## TASK STATEMENT:
Give back, unchanged, the line containing "Cd5Be2STe6 (Cm) / DFT-r2SCAN / V/N 30 Å3/atom" and every line after it up to the end of the listing.

## GIVEN DATA:
■ ■ ■ ■ ■ ■ ■
Simulation summary

Cd5Be2STe6 (Cm) / DFT-r2SCAN / V/N 30 Å3/atom
Fe6PtNi (Fm-3m), +1.5% (110) biaxial strain / DFT-PBEsol (remark: doubtful) / electronic density of states near the Fermi level (within about 0.2 eV) 1.100 states/eV per atom / spin polarization near the Fermi level -55.66 %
■ ■ ■ ■ ■ ■ ■
## WRITTEN ANSWER:
Cd5Be2STe6 (Cm) / DFT-r2SCAN / V/N 30 Å3/atom
Fe6PtNi (Fm-3m), +1.5% (110) biaxial strain / DFT-PBEsol (remark: doubtful) / electronic density of states near the Fermi level (within about 0.2 eV) 1.100 states/eV per atom / spin polarization near the Fermi level -55.66 %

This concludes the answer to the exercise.